WHAT YOU NEED TO DO:
Once you reach the line that contains "2.02 J/m² |", retype it and each later line exactly as written, stopping only at the end of the listing.

SUPPLIED DATA:

| Crystal | Space group | System | Theory | Result |
|---|---|---|---|---|
| tetragonal Pt8Sn (110) | I4/mmm | 11.8 Å thin film | r²SCAN | γ_surf 2.02 J/m² |
| tetragonal LaPdSb2 | P4/nmm | - | GGA-PBEsol | mean atomic volume 24.8 A^3/atom |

THE COMPLETED TASK:
| tetragonal Pt8Sn (110) | I4/mmm | 11.8 Å thin film | r²SCAN | γ_surf 2.02 J/m² |
| tetragonal LaPdSb2 | P4/nmm | - | GGA-PBEsol | mean atomic volume 24.8 A^3/atom |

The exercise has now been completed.